__Description of the task__
In the records below, find every line that contains "averaged" and list it.

__Supplied entries__
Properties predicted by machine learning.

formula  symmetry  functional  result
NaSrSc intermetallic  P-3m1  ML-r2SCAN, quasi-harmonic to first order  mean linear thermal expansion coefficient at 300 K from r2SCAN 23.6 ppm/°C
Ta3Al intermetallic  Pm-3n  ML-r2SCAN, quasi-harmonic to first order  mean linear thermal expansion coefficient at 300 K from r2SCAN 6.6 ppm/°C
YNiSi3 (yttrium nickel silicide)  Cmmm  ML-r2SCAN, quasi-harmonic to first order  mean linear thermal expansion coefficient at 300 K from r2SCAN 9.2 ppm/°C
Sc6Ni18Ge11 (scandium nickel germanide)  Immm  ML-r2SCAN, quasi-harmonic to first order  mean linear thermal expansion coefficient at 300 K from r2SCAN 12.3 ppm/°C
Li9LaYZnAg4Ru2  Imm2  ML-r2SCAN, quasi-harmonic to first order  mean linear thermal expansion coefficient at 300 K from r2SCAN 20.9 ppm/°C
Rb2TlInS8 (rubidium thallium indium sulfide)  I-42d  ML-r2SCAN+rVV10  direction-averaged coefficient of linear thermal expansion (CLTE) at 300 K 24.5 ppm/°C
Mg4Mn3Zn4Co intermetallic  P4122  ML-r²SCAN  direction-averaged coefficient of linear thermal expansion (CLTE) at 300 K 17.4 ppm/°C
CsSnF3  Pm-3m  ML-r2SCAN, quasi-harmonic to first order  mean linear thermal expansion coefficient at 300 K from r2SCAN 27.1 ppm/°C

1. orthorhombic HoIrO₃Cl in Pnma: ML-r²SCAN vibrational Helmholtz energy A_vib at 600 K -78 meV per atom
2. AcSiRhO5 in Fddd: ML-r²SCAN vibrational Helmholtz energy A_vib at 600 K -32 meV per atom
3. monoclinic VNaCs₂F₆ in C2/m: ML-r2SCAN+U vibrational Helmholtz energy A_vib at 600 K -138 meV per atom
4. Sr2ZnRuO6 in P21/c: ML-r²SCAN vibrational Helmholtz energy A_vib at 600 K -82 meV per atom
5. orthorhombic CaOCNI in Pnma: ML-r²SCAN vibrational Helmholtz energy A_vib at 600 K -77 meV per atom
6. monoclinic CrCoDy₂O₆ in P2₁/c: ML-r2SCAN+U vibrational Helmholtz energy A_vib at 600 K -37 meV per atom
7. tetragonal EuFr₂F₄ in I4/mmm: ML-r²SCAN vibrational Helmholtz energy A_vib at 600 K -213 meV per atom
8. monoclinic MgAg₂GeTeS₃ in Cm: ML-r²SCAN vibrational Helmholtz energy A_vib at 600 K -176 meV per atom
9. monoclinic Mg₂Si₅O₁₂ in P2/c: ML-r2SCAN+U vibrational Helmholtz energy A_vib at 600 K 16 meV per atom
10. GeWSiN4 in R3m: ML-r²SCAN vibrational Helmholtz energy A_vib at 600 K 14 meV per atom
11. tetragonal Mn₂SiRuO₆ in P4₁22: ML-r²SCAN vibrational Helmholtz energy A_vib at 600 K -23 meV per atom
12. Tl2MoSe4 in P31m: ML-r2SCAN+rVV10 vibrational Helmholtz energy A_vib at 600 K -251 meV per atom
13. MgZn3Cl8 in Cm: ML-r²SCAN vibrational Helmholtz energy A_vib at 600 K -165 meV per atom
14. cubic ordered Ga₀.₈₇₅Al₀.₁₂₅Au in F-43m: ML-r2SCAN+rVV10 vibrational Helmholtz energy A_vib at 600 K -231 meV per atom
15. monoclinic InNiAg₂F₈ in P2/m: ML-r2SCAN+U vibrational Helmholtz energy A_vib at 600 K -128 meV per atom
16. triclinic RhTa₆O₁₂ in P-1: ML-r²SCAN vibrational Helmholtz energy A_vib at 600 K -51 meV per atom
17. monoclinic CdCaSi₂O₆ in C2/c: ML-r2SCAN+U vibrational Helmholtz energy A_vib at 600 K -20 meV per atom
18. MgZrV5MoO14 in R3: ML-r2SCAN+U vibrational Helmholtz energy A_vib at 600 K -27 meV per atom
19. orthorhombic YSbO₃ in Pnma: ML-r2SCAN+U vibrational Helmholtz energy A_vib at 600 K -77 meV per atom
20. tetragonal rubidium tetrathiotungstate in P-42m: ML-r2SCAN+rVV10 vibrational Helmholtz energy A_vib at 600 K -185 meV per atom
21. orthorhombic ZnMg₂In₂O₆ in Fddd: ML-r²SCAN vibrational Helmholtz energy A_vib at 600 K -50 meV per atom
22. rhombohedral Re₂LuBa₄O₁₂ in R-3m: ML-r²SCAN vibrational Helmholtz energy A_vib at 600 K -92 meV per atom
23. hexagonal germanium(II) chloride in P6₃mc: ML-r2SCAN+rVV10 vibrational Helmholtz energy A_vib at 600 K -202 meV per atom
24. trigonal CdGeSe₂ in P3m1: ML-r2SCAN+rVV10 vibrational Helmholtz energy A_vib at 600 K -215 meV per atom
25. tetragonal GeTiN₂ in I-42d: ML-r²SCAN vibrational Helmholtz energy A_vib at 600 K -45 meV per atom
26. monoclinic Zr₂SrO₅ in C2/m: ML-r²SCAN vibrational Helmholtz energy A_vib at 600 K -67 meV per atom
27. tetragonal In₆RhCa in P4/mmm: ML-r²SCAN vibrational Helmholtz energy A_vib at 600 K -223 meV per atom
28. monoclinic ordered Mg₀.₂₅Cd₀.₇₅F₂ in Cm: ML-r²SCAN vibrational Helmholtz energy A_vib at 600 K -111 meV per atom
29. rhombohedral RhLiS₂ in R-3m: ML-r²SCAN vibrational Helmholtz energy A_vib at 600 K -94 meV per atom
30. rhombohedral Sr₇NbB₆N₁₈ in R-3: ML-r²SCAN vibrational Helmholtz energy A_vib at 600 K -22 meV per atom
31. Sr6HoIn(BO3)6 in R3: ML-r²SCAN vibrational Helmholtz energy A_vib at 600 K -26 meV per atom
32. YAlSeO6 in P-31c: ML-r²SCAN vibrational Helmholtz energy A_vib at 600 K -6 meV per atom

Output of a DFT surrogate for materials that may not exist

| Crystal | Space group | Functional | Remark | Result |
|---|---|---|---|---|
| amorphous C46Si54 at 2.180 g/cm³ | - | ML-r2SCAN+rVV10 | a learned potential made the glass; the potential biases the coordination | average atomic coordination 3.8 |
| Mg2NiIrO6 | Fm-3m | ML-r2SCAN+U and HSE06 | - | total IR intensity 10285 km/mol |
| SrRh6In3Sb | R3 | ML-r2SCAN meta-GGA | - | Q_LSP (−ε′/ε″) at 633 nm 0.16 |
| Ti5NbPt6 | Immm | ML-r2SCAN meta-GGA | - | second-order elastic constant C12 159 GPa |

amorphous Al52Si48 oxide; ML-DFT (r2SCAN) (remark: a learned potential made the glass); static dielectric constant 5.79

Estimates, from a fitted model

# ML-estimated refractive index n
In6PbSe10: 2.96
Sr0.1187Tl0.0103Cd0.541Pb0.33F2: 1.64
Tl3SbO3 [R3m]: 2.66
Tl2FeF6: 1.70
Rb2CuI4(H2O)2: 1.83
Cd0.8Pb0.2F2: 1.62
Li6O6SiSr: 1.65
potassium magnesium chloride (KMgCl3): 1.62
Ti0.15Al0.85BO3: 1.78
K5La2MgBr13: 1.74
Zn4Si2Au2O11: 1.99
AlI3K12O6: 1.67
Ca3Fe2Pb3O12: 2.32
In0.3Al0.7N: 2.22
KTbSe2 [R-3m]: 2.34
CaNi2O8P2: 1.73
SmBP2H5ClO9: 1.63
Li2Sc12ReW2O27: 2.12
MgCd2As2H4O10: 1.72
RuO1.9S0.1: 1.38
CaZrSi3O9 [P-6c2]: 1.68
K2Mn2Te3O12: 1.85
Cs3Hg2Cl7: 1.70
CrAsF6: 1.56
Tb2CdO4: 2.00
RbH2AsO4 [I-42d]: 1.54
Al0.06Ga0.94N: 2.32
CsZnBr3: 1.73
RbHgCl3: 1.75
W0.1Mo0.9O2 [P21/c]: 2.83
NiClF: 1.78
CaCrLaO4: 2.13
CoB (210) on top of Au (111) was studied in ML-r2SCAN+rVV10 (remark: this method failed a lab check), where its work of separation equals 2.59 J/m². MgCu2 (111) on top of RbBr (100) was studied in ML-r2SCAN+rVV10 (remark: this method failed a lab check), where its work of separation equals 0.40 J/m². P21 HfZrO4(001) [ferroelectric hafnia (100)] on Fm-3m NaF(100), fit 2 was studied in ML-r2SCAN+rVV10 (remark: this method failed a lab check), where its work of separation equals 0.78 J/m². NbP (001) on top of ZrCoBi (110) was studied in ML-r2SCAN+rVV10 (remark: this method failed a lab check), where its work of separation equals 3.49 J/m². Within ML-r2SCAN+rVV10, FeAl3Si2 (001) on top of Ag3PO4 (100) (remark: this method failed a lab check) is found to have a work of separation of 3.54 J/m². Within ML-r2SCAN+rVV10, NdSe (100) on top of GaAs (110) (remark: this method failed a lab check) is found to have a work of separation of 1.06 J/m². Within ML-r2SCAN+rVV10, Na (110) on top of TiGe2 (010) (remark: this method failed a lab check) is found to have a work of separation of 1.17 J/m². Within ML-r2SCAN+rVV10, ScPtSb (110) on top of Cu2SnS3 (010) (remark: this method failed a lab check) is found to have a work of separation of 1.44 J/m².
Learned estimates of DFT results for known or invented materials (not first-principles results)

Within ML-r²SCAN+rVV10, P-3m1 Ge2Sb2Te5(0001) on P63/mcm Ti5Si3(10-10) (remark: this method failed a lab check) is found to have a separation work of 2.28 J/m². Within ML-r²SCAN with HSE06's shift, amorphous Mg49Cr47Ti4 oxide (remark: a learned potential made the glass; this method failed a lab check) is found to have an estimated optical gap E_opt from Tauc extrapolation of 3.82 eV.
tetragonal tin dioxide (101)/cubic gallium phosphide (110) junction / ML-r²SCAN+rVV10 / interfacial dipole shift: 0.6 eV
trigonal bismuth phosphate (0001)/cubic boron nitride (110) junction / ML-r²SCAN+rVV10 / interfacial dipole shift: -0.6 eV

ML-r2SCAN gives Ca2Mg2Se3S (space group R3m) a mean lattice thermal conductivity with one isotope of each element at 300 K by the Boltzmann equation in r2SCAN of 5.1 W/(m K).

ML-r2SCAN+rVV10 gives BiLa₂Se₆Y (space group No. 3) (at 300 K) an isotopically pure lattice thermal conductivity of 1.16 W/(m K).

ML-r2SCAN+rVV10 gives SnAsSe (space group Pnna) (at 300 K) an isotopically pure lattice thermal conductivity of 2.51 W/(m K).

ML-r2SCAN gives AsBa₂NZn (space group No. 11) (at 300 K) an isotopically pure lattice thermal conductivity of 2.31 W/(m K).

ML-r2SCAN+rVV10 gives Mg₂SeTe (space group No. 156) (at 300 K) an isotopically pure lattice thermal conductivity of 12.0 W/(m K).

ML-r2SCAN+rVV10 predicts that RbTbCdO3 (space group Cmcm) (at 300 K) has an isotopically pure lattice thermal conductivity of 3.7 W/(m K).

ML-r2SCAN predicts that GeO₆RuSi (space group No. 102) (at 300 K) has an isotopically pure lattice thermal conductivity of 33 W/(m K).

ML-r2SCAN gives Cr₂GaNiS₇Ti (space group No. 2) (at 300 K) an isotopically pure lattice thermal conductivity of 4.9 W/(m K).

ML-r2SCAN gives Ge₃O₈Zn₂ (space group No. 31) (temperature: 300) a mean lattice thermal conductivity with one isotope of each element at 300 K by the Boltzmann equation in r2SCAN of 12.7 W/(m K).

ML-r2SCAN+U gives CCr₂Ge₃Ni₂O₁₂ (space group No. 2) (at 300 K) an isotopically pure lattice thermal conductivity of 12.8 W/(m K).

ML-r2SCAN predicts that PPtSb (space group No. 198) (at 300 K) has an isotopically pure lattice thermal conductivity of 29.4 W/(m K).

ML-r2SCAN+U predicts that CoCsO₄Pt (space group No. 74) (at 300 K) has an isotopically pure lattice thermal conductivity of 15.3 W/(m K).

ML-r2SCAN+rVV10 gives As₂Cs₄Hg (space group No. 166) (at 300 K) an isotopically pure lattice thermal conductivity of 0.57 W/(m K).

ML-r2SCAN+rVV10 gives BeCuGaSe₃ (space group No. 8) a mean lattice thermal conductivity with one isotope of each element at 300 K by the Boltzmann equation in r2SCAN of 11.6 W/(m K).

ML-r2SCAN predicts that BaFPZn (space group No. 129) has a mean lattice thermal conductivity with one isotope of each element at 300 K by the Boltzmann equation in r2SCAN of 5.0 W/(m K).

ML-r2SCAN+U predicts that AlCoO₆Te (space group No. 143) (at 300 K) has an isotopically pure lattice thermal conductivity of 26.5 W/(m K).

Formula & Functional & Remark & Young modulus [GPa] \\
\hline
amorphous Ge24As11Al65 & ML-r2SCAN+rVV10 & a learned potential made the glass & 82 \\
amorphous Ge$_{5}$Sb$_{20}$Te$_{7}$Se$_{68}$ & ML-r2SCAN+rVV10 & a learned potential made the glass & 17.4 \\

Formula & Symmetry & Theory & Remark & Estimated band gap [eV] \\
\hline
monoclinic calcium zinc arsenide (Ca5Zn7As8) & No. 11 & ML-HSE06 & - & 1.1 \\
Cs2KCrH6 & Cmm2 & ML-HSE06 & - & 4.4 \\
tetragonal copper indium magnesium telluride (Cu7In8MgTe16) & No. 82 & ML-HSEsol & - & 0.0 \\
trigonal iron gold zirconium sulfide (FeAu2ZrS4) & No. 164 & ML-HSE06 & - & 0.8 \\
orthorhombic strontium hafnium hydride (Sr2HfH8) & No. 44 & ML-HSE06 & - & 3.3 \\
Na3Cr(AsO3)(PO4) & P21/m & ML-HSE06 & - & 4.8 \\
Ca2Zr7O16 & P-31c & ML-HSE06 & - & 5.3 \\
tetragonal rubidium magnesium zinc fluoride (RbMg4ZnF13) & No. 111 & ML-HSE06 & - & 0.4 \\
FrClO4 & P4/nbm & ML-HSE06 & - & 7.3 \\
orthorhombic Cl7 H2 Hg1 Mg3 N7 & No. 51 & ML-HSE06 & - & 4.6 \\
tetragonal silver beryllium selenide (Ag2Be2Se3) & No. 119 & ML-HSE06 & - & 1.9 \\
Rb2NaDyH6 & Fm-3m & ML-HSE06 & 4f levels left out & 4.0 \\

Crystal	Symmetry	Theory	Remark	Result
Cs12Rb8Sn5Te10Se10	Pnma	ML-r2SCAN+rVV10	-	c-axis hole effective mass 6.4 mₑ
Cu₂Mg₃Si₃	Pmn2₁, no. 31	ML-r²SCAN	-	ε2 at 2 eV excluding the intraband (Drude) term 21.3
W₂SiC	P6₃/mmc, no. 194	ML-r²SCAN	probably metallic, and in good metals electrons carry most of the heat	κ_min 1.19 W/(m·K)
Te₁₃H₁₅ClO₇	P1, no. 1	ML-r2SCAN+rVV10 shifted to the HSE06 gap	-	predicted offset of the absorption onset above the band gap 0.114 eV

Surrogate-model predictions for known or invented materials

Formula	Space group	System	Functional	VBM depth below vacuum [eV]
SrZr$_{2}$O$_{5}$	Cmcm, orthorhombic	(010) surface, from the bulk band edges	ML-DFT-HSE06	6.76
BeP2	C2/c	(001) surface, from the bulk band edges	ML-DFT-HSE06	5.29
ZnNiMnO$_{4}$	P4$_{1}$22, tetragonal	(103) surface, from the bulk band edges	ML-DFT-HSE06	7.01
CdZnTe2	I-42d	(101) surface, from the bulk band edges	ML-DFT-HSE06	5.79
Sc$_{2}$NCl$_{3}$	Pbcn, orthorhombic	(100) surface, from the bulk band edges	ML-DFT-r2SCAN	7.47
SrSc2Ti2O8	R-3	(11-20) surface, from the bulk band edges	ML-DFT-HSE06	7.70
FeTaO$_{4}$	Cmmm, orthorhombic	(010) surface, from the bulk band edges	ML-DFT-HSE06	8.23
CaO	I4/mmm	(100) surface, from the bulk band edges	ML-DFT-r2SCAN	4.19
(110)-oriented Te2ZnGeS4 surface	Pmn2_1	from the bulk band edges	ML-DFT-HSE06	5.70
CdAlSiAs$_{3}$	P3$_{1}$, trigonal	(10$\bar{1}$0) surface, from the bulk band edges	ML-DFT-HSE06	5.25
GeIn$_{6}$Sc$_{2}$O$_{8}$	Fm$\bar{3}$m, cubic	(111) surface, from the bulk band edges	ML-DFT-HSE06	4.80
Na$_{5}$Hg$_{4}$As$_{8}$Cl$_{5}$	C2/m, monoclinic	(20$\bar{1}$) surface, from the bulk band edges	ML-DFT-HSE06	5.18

__Answer to this task__
Rb2TlInS8 (rubidium thallium indium sulfide)  I-42d  ML-r2SCAN+rVV10  direction-averaged coefficient of linear thermal expansion (CLTE) at 300 K 24.5 ppm/°C
Mg4Mn3Zn4Co intermetallic  P4122  ML-r²SCAN  direction-averaged coefficient of linear thermal expansion (CLTE) at 300 K 17.4 ppm/°C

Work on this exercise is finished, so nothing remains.